> [Exercise]: In the listing below, find the line with "First-principles data" and the line with "HSE predicts that". Repeat those two lines and all lines between them exactly.
********
We ran r2SCAN on Zn2HfO4 (C2/m) and found that its electronic part of the relative permittivity (εel) is 3.90, its ionic dielectric constant is 11.5, its optical refractive index is 1.97, its Δn is 0.085, its R (below Eg) is 0.107 and its electronic contribution to the polarizability is 10.4 Å³ per formula unit. We ran r2SCAN+U+rVV10 and HSE06 on orthorhombic C3H9F6N3O2V2 (P2221) (remark: has imaginary modes) and found that its electronic part of the relative permittivity (εel) is 2.36, its optical refractive index is 1.54, its Δn is 0.067, its R (below Eg) is 0.045, its electronic contribution to the polarizability is 18.3 Å³ per formula unit and its highest polar LO phonon frequency is 3393 cm^-1. We ran HSE06 on G-type cerium pyrosilicate and found that its electronic part of the relative permittivity (εel) is 3.13, its optical refractive index is 1.77, its Δn is 0.010, its R (below Eg) is 0.077 and its electronic contribution to the polarizability is 15.4 Å³ per formula unit. Experiment gives Ce2Si2O7 (phase not stated) a refractive index of 1.77 (at 589 nm). We ran r2SCAN and r2SCAN+rVV10 on CuSnSbSe3 (P21/m) (remark: has imaginary modes) and found that its electronic part of the relative permittivity (εel) is 23.4, its optical refractive index is 4.84, its Δn is 1.131, its R (below Eg) is 0.432, its electronic contribution to the polarizability is 30.9 Å³ per formula unit and its highest polar LO phonon frequency is 188 cm^-1. We ran HSE06 on Ca3SbBO3 (P63/mmc) and found that its electronic part of the relative permittivity (εel) is 4.86, its optical refractive index is 2.20, its Δn is 0.131, its R (below Eg) is 0.141 and its electronic contribution to the polarizability is 19.6 Å³ per formula unit. When rhombohedral Sr3Fe2(SeO3)6 (R-3c) is calculated with HSE06, the electronic part of the relative permittivity (εel) is 3.30, the optical refractive index is 1.82, the Δn is 0.099, the R (below Eg) is 0.084 and the electronic contribution to the polarizability is 45.9 Å³ per formula unit. We ran HSE06 on monoclinic La2O2(O2) (C2/m) and found that its electronic part of the relative permittivity (εel) is 3.81, its optical refractive index is 1.95, its Δn is 0.060, its R (below Eg) is 0.104 and its electronic contribution to the polarizability is 10.7 Å³ per formula unit. When triclinic Lu3CuO6 (P-1) is calculated with r2SCAN, the electronic part of the relative permittivity (εel) is 5.92, the ionic dielectric constant is 10.4, the optical refractive index is 2.43, the Δn is 0.582, the R (below Eg) is 0.174 and the electronic contribution to the polarizability is 18.1 Å³ per formula unit.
First-principles data

HSE predicts that a Ga vacancy near the interface of Al2O3 on GaN(0001) (d = 6.1 Å from interface 1 into GaN, (0001) Ga-face of GaN abutting Al₂O₃, NN: 4 N) (remark: one site in one model; this method missed its lab check) has an ε(0/-1) − E_VBM, GaN of 1.41 eV, a conduction band minimum of GaN minus the (0/-1) charge transition level of 1.80 eV, a trap energy ET − EV for the 0/-1 transition, with respect to the a-Al₂O₃ valence band of 1.78 eV, a (0/-1) charge transition level below the CBM of amorphous Al₂O₃ of 3.66 eV, an ε(-1/-2) − E_VBM, GaN of 1.82 eV and a conduction band minimum of GaN minus the (-1/-2) charge transition level of 1.39 eV.
TASK predicts that the H interstitial at Si₃N₄/polar GaN interfaces (in amorphous Si₃N₄, 0.9 Å from interface 2 with N-face GaN(000-1), bonded to 1 N in charge state +1 and to 1 Si in charge state -1) (remark: one site in one model; one charge is only metastable; the same calculation in HSE06 missed its lab check) has an ε(+1/0) − E_VBM, GaN of 4.59 eV.
TASK gives V_O near the SiO₂/GaN interface on the polar faces of GaN (depth 2.5 Å in a-SiO₂ from interface 1 with the Ga face (0001) of GaN, site with 2 Si neighbours) (remark: one site in one model; a lower state of another sort isn't counted; the defect moves or rebonds away from this site; a charge may be bound only by the small cell; the same calculation in HSE06 missed its lab check) an ε(+2/0) − E_VBM, GaN of 1.27 eV.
********
> [Completed exercise]:
First-principles data

HSE predicts that a Ga vacancy near the interface of Al2O3 on GaN(0001) (d = 6.1 Å from interface 1 into GaN, (0001) Ga-face of GaN abutting Al₂O₃, NN: 4 N) (remark: one site in one model; this method missed its lab check) has an ε(0/-1) − E_VBM, GaN of 1.41 eV, a conduction band minimum of GaN minus the (0/-1) charge transition level of 1.80 eV, a trap energy ET − EV for the 0/-1 transition, with respect to the a-Al₂O₃ valence band of 1.78 eV, a (0/-1) charge transition level below the CBM of amorphous Al₂O₃ of 3.66 eV, an ε(-1/-2) − E_VBM, GaN of 1.82 eV and a conduction band minimum of GaN minus the (-1/-2) charge transition level of 1.39 eV.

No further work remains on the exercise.